The task:
In the records below, find the line with "temperature 403.5 K |" and the line with "temperature 286.2 K |". Print both exactly, along with every line between them, and no other line.

Entries supplied:
| compound | space group | functional | remark | result |
|---|---|---|---|---|
| TiFe2Pb | Fm-3m | DFT-PBEsol | - | elastic constant C44 94.06 GPa; Poisson's ratio (Hill average) 0.294; longitudinal speed of sound in a polycrystal 5.331 km/s; transverse speed of sound in a polycrystal 2.879 km/s; elastic Debye temperature 398.2 K |
| RbAlSi | P63/mmc | PET-OMAD-S (machine-learned potential) | - | elastic constant C44 16.20 GPa; Poisson's ratio (Hill average) 0.186; longitudinal speed of sound in a polycrystal 4.936 km/s; transverse speed of sound in a polycrystal 3.066 km/s; elastic Debye temperature 325.1 K |
| Au2AgIn2Sn | P-4m2 | PET-OMAD-S (machine-learned potential) | - | elastic constant C44 3.85 GPa; Poisson's ratio (Hill average) 0.452; longitudinal speed of sound in a polycrystal 2.835 km/s; transverse speed of sound in a polycrystal 0.835 km/s; elastic Debye temperature 100.3 K |
| Mg2SiTe4 | I-42m | PET-MAD-S 1.6+D3(BJ) (machine-learned potential) | - | elastic constant C44 18.08 GPa; Poisson's ratio (Hill average) 0.321; longitudinal speed of sound in a polycrystal 3.106 km/s; transverse speed of sound in a polycrystal 1.597 km/s; elastic Debye temperature 164.8 K |
| Zn5S2SeTe2 | R3m | Stillinger-Weber (force field) | - | elastic constant C44 27.28 GPa; Poisson's ratio (Hill average) 0.335; longitudinal speed of sound in a polycrystal 5.324 km/s; transverse speed of sound in a polycrystal 2.652 km/s; elastic Debye temperature 307.4 K |
| LiAgIn2Se4 | I-4 | MACE-MPA-0+D3(BJ) (machine-learned potential) | - | elastic constant C44 19.83 GPa; highest zone-centre vibration of the computed cell 362.3 cm⁻¹; Poisson's ratio (Hill average) 0.363; longitudinal speed of sound in a polycrystal 3.366 km/s; transverse speed of sound in a polycrystal 1.559 km/s; elastic Debye temperature 175.2 K |
| LaScPt2Zn | I-4m2 | PET-OMAD-S (machine-learned potential) | - | elastic constant C44 11.12 GPa; Poisson's ratio (Hill average) 0.445; longitudinal speed of sound in a polycrystal 3.394 km/s; transverse speed of sound in a polycrystal 1.073 km/s; elastic Debye temperature 133.2 K |
| In2GaAlSb4 | I-4 | PET-MAD-S 1.6 (machine-learned potential) | - | elastic constant C44 31.61 GPa; Poisson's ratio (Hill average) 0.276; Vickers hardness (empirical estimate) 3.600 GPa; longitudinal speed of sound in a polycrystal 3.820 km/s; transverse speed of sound in a polycrystal 2.124 km/s; elastic Debye temperature 222.0 K |
| Rb2AuBr | Fm-3m | DFT-r2SCAN | - | elastic constant C44 8.33 GPa; Poisson's ratio (Hill average) 0.248; longitudinal speed of sound in a polycrystal 2.349 km/s; transverse speed of sound in a polycrystal 1.359 km/s; elastic Debye temperature 136.9 K |
| MgTiRhIn | F-43m | DFT-PBEsol | - | elastic constant C44 69.35 GPa; Poisson's ratio (Hill average) 0.366 |
| BaPdZn2 | R3m | PET-OMAD-S (machine-learned potential) | - | elastic constant C44 10.02 GPa; Poisson's ratio (Hill average) 0.333; longitudinal speed of sound in a polycrystal 3.291 km/s; transverse speed of sound in a polycrystal 1.648 km/s; elastic Debye temperature 192.3 K |
| AlVPd2 | P4/mmm | PET-OMAD-S (machine-learned potential) | - | elastic constant C44 118.4 GPa; Poisson's ratio (Hill average) 0.311; longitudinal speed of sound in a polycrystal 5.777 km/s; transverse speed of sound in a polycrystal 3.025 km/s; elastic Debye temperature 419.6 K |
| RbMgSbCl6 | P312 | PET-OMat-S (machine-learned potential) | - | elastic constant C44 5.67 GPa; Poisson's ratio (Hill average) 0.321; longitudinal speed of sound in a polycrystal 2.992 km/s; transverse speed of sound in a polycrystal 1.536 km/s; elastic Debye temperature 160.0 K |
| Rb2SBr4 | I4/mmm | PET-OMat-S (machine-learned potential) | - | elastic constant C44 3.97 GPa; Poisson's ratio (Hill average) 0.274; longitudinal speed of sound in a polycrystal 2.169 km/s; transverse speed of sound in a polycrystal 1.210 km/s; elastic Debye temperature 117.1 K |
| NaHg2GaS4 | I-42m | PET-OMat-S (machine-learned potential) | - | elastic constant C44 21.42 GPa; Poisson's ratio (Hill average) 0.366; longitudinal speed of sound in a polycrystal 3.458 km/s; transverse speed of sound in a polycrystal 1.588 km/s; elastic Debye temperature 181.2 K |
| SrFe2O6 | P-31m | DFT-PBEsol | not the ground state | elastic constant C44 43.33 GPa; largest spin moment on one atom 2.179 μB; Poisson's ratio (Hill average) 0.316; longitudinal speed of sound in a polycrystal 6.296 km/s; transverse speed of sound in a polycrystal 3.266 km/s; elastic Debye temperature 472.9 K |
| CsKTiF6 | P312 | PET-MAD-S 1.6 (machine-learned potential) | - | elastic constant C44 8.80 GPa; Poisson's ratio (Hill average) 0.361; longitudinal speed of sound in a polycrystal 3.014 km/s; transverse speed of sound in a polycrystal 1.405 km/s; elastic Debye temperature 169.0 K |
| PtPb2 | Fm-3m | SOGGA | - | elastic constant C44 11.40 GPa; Poisson's ratio (Hill average) 0.409; longitudinal speed of sound in a polycrystal 2.850 km/s; transverse speed of sound in a polycrystal 1.119 km/s; elastic Debye temperature 129.5 K |
| ZrAuAl | F-43m | DFT-PBEsol | - | elastic constant C44 65.68 GPa; Poisson's ratio (Hill average) 0.305; longitudinal speed of sound in a polycrystal 4.894 km/s; transverse speed of sound in a polycrystal 2.592 km/s; elastic Debye temperature 315.8 K |
| BaMg2As2O8 | R-3 | PET-OMat-S+D3(BJ) (machine-learned potential) | - | elastic constant C44 43.44 GPa; Poisson's ratio (Hill average) 0.228; longitudinal speed of sound in a polycrystal 5.327 km/s; transverse speed of sound in a polycrystal 3.162 km/s; elastic Debye temperature 441.9 K |
| CuSbN2 | I-42d | PET-OMAD-S (machine-learned potential) | - | elastic constant C44 49.19 GPa; Poisson's ratio (Hill average) 0.381; longitudinal speed of sound in a polycrystal 5.184 km/s; transverse speed of sound in a polycrystal 2.275 km/s; elastic Debye temperature 324.1 K |
| Ni2PdGe | P4/mmm | MACE-MPA-0 (machine-learned potential) | - | elastic constant C44 95.94 GPa; Poisson's ratio (Hill average) 0.315; longitudinal speed of sound in a polycrystal 5.436 km/s; transverse speed of sound in a polycrystal 2.825 km/s; elastic Debye temperature 403.5 K |
| MgLaYAl | F-43m | DFT (LDA) | - | elastic constant C44 53.81 GPa; Poisson's ratio (Hill average) 0.249; longitudinal speed of sound in a polycrystal 4.587 km/s; transverse speed of sound in a polycrystal 2.651 km/s; elastic Debye temperature 299.1 K |
| Na2LiAu3C6 | R32 | PET-OMat-S+D3(BJ) (machine-learned potential) | - | elastic constant C44 1.77 GPa; highest zone-centre vibration of the computed cell 2006 cm⁻¹; Poisson's ratio (Hill average) 0.291 |
| InNiSn | F-43m | DFT-HSE06 | - | elastic constant C44 41.47 GPa; Poisson's ratio (Hill average) 0.294; longitudinal speed of sound in a polycrystal 4.294 km/s; transverse speed of sound in a polycrystal 2.317 km/s; elastic Debye temperature 286.2 K |
| TiFeCoIn | F-43m | vdW-DF2 | - | elastic constant C44 73.77 GPa; Poisson's ratio (Hill average) 0.288; longitudinal speed of sound in a polycrystal 5.534 km/s; transverse speed of sound in a polycrystal 3.021 km/s; elastic Debye temperature 408.9 K |
| GaAl3N2P2 | P3m1 | DFT (LDA) | - | elastic constant C44 48.20 GPa; Poisson's ratio (Hill average) 0.290; Vickers hardness (empirical estimate) 8.671 GPa; longitudinal speed of sound in a polycrystal 7.623 km/s; transverse speed of sound in a polycrystal 4.143 km/s; elastic Debye temperature 558.9 K |
| Ba2CaWO6 | I4/m | PET-OMAD-S (machine-learned potential) | - | elastic constant C44 32.04 GPa; Poisson's ratio (Hill average) 0.311; longitudinal speed of sound in a polycrystal 5.236 km/s; transverse speed of sound in a polycrystal 2.741 km/s; elastic Debye temperature 373.2 K |
| Mg4PdAg | P4/mmm | MACE-MPA-0 (machine-learned potential) | doubtful: it relaxed to a cell whose proportions differ from the given one's by over 8% | elastic constant C44 46.22 GPa; Poisson's ratio (Hill average) 0.313; longitudinal speed of sound in a polycrystal 4.234 km/s; transverse speed of sound in a polycrystal 2.211 km/s; elastic Debye temperature 276.8 K |
| CaSc2O4 | Fd-3m | DFT-PBEsol | - | elastic constant C44 74.93 GPa; Poisson's ratio (Hill average) 0.342; longitudinal speed of sound in a polycrystal 7.761 km/s; transverse speed of sound in a polycrystal 3.803 km/s; elastic Debye temperature 539.3 K |
| Bi2STeF2 | P3m1 | PET-MAD-S 1.6+D3(BJ) (machine-learned potential) | - | elastic constant C44 4.14 GPa; Poisson's ratio (Hill average) 0.355 |
| CdZn7S7Se | P3m1 | PET-OMAD-S (machine-learned potential) | - | elastic constant C44 25.92 GPa; Poisson's ratio (Hill average) 0.314; longitudinal speed of sound in a polycrystal 4.985 km/s; transverse speed of sound in a polycrystal 2.598 km/s; elastic Debye temperature 317.8 K |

Solution:
| Ni2PdGe | P4/mmm | MACE-MPA-0 (machine-learned potential) | - | elastic constant C44 95.94 GPa; Poisson's ratio (Hill average) 0.315; longitudinal speed of sound in a polycrystal 5.436 km/s; transverse speed of sound in a polycrystal 2.825 km/s; elastic Debye temperature 403.5 K |
| MgLaYAl | F-43m | DFT (LDA) | - | elastic constant C44 53.81 GPa; Poisson's ratio (Hill average) 0.249; longitudinal speed of sound in a polycrystal 4.587 km/s; transverse speed of sound in a polycrystal 2.651 km/s; elastic Debye temperature 299.1 K |
| Na2LiAu3C6 | R32 | PET-OMat-S+D3(BJ) (machine-learned potential) | - | elastic constant C44 1.77 GPa; highest zone-centre vibration of the computed cell 2006 cm⁻¹; Poisson's ratio (Hill average) 0.291 |
| InNiSn | F-43m | DFT-HSE06 | - | elastic constant C44 41.47 GPa; Poisson's ratio (Hill average) 0.294; longitudinal speed of sound in a polycrystal 4.294 km/s; transverse speed of sound in a polycrystal 2.317 km/s; elastic Debye temperature 286.2 K |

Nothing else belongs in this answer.